» **Work order**: Every line of the data is to be reproduced exactly.

(Collected data)
When an O atom (bonded to 2 Ga and 2 Zn; to 1 Ga and 3 Zn without the defect; 2.21 Å from the defect) at an O vacancy (charge +2; the missing O was bonded to 1 In, 1 Ga and 1 Zn; nearest metals In at 1.8 Å, Zn at 2.1 Å, Ga at 2.5 Å, Zn at 2.8 Å and Zn at 3.1 Å) in low-density amorphous structure of InGaZnO₄ at 5.24 grams per cubic centimetre is calculated with r²SCAN (remark: such values missed their lab check; a learned potential made the glass; includes a lasting rearrangement of the glass), the nuclear quadrupole coupling constant C_Q of ¹⁷O is 3.26 MHz and the quadrupolar asymmetry parameter ηQ is 0.29.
Simulation summary

Ca3Pt4Si2 in C2/m, No. 12 by r²SCAN → interband ε2 (0.5 eV) 62, interband ε2 (0.75 eV) 51, interband ε2 (1 eV) 46, interband ε2 (1.25 eV) 28, interband ε2 (1.5 eV) 19, interband ε2 (2 eV) 12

Computed values

Formula; Symmetry; Method; Result
cubic VAu3Se4; P-43m, no. 215; r2SCAN+rVV10; "shortest V–Se distance 2.43 Å; shortest Au–Se distance 2.53 Å"
monoclinic InAu2RhSr8; P2/m, no. 10; DFT-r2SCAN; "shortest Sr–Rh distance 2.92 Å; shortest Sr–Au distance 3.12 Å; shortest Sr–In distance 3.29 Å"
orthorhombic Al5Pd3Ba; Cmcm, no. 63; DFT-r2SCAN; "shortest Pd–Al distance 2.46 Å; shortest Ba–Pd distance 3.52 Å"
tetragonal GaPdIrSc; I-4m2, no. 119; DFT-r2SCAN; "shortest Ir–Ga distance 2.73 Å; shortest Sc–Ir distance 2.73 Å; shortest Sc–Pd distance 2.73 Å"
monoclinic C5H7Br2ClN2O; P21/c, no. 14; r2SCAN+rVV10; "shortest H–O distance 0.98 Å; shortest H–N distance 1.01 Å; shortest C–H distance 1.08 Å; shortest C–N distance 1.33 Å; C–C nearest-neighbor distance 1.37 Å; shortest C–Br distance 1.88 Å"
monoclinic Sn8Ni7; P2/m, no. 10; DFT-r2SCAN; "shortest Ni–Sn distance 2.52 Å; Ni–Ni nearest-neighbor distance 2.59 Å"
rhombohedral Zn15Mg2Ba2; R-3m, no. 166; DFT-r2SCAN; "Zn–Zn nearest-neighbor distance 2.64 Å; Mg–Mg nearest-neighbor distance 2.82 Å; shortest Ba–Mg distance 3.31 Å"
trigonal ordered LiI0.5Br0.5; P3m1, no. 156; r2SCAN+rVV10; "shortest Li–Br distance 2.50 Å; shortest Li–I distance 2.70 Å"
YRhSb2; P4/nmm; DFT-r2SCAN; "shortest Rh–Sb distance 2.64 Å; Sb–Sb nearest-neighbor distance 3.09 Å; shortest Y–Sb distance 3.22 Å"
Ac2CuCoO6; C2/m; r2SCAN+U; "shortest Co–O distance 1.89 Å; shortest Cu–O distance 1.98 Å; shortest Ac–O distance 2.67 Å"
tetragonal Mo6VNb; P4/mmm, no. 123; DFT-r2SCAN; "Mo–Mo nearest-neighbor distance 2.71 Å; shortest V–Mo distance 2.71 Å; shortest Nb–Mo distance 2.74 Å"
monoclinic HfScSr2O6; C2/m, no. 12; DFT-r2SCAN; "shortest Hf–O distance 2.07 Å; shortest Sc–O distance 2.08 Å; shortest Sr–O distance 2.53 Å"
monoclinic Mn8TaZr3; Cm, no. 8; DFT-r2SCAN; "Mn–Mn nearest-neighbor distance 2.49 Å; shortest Ta–Mn distance 2.90 Å; shortest Zr–Mn distance 2.90 Å"
monoclinic V4Ta2C3As3; C2/c, no. 15; DFT-r2SCAN; "shortest V–C distance 2.08 Å; shortest Ta–C distance 2.15 Å; shortest V–As distance 2.56 Å"
tetragonal Rh2NiTa; P4/mmm, no. 123; DFT-r2SCAN; "shortest Ni–Rh distance 2.67 Å; shortest Ta–Rh distance 2.67 Å"
monoclinic PrP5O14; P21/c, no. 14; DFT-r2SCAN; "shortest P–O distance 1.46 Å; shortest Pr–O distance 2.43 Å"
Ag2CdGeO4(0 0 1) surface (I-4)
functional: r²SCAN
γ_surf: 0.6 J m-2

» **Task answer**:
When an O atom (bonded to 2 Ga and 2 Zn; to 1 Ga and 3 Zn without the defect; 2.21 Å from the defect) at an O vacancy (charge +2; the missing O was bonded to 1 In, 1 Ga and 1 Zn; nearest metals In at 1.8 Å, Zn at 2.1 Å, Ga at 2.5 Å, Zn at 2.8 Å and Zn at 3.1 Å) in low-density amorphous structure of InGaZnO₄ at 5.24 grams per cubic centimetre is calculated with r²SCAN (remark: such values missed their lab check; a learned potential made the glass; includes a lasting rearrangement of the glass), the nuclear quadrupole coupling constant C_Q of ¹⁷O is 3.26 MHz and the quadrupolar asymmetry parameter ηQ is 0.29.
Simulation summary

Ca3Pt4Si2 in C2/m, No. 12 by r²SCAN → interband ε2 (0.5 eV) 62, interband ε2 (0.75 eV) 51, interband ε2 (1 eV) 46, interband ε2 (1.25 eV) 28, interband ε2 (1.5 eV) 19, interband ε2 (2 eV) 12

Computed values

Formula; Symmetry; Method; Result
cubic VAu3Se4; P-43m, no. 215; r2SCAN+rVV10; "shortest V–Se distance 2.43 Å; shortest Au–Se distance 2.53 Å"
monoclinic InAu2RhSr8; P2/m, no. 10; DFT-r2SCAN; "shortest Sr–Rh distance 2.92 Å; shortest Sr–Au distance 3.12 Å; shortest Sr–In distance 3.29 Å"
orthorhombic Al5Pd3Ba; Cmcm, no. 63; DFT-r2SCAN; "shortest Pd–Al distance 2.46 Å; shortest Ba–Pd distance 3.52 Å"
tetragonal GaPdIrSc; I-4m2, no. 119; DFT-r2SCAN; "shortest Ir–Ga distance 2.73 Å; shortest Sc–Ir distance 2.73 Å; shortest Sc–Pd distance 2.73 Å"
monoclinic C5H7Br2ClN2O; P21/c, no. 14; r2SCAN+rVV10; "shortest H–O distance 0.98 Å; shortest H–N distance 1.01 Å; shortest C–H distance 1.08 Å; shortest C–N distance 1.33 Å; C–C nearest-neighbor distance 1.37 Å; shortest C–Br distance 1.88 Å"
monoclinic Sn8Ni7; P2/m, no. 10; DFT-r2SCAN; "shortest Ni–Sn distance 2.52 Å; Ni–Ni nearest-neighbor distance 2.59 Å"
rhombohedral Zn15Mg2Ba2; R-3m, no. 166; DFT-r2SCAN; "Zn–Zn nearest-neighbor distance 2.64 Å; Mg–Mg nearest-neighbor distance 2.82 Å; shortest Ba–Mg distance 3.31 Å"
trigonal ordered LiI0.5Br0.5; P3m1, no. 156; r2SCAN+rVV10; "shortest Li–Br distance 2.50 Å; shortest Li–I distance 2.70 Å"
YRhSb2; P4/nmm; DFT-r2SCAN; "shortest Rh–Sb distance 2.64 Å; Sb–Sb nearest-neighbor distance 3.09 Å; shortest Y–Sb distance 3.22 Å"
Ac2CuCoO6; C2/m; r2SCAN+U; "shortest Co–O distance 1.89 Å; shortest Cu–O distance 1.98 Å; shortest Ac–O distance 2.67 Å"
tetragonal Mo6VNb; P4/mmm, no. 123; DFT-r2SCAN; "Mo–Mo nearest-neighbor distance 2.71 Å; shortest V–Mo distance 2.71 Å; shortest Nb–Mo distance 2.74 Å"
monoclinic HfScSr2O6; C2/m, no. 12; DFT-r2SCAN; "shortest Hf–O distance 2.07 Å; shortest Sc–O distance 2.08 Å; shortest Sr–O distance 2.53 Å"
monoclinic Mn8TaZr3; Cm, no. 8; DFT-r2SCAN; "Mn–Mn nearest-neighbor distance 2.49 Å; shortest Ta–Mn distance 2.90 Å; shortest Zr–Mn distance 2.90 Å"
monoclinic V4Ta2C3As3; C2/c, no. 15; DFT-r2SCAN; "shortest V–C distance 2.08 Å; shortest Ta–C distance 2.15 Å; shortest V–As distance 2.56 Å"
tetragonal Rh2NiTa; P4/mmm, no. 123; DFT-r2SCAN; "shortest Ni–Rh distance 2.67 Å; shortest Ta–Rh distance 2.67 Å"
monoclinic PrP5O14; P21/c, no. 14; DFT-r2SCAN; "shortest P–O distance 1.46 Å; shortest Pr–O distance 2.43 Å"
Ag2CdGeO4(0 0 1) surface (I-4)
functional: r²SCAN
γ_surf: 0.6 J m-2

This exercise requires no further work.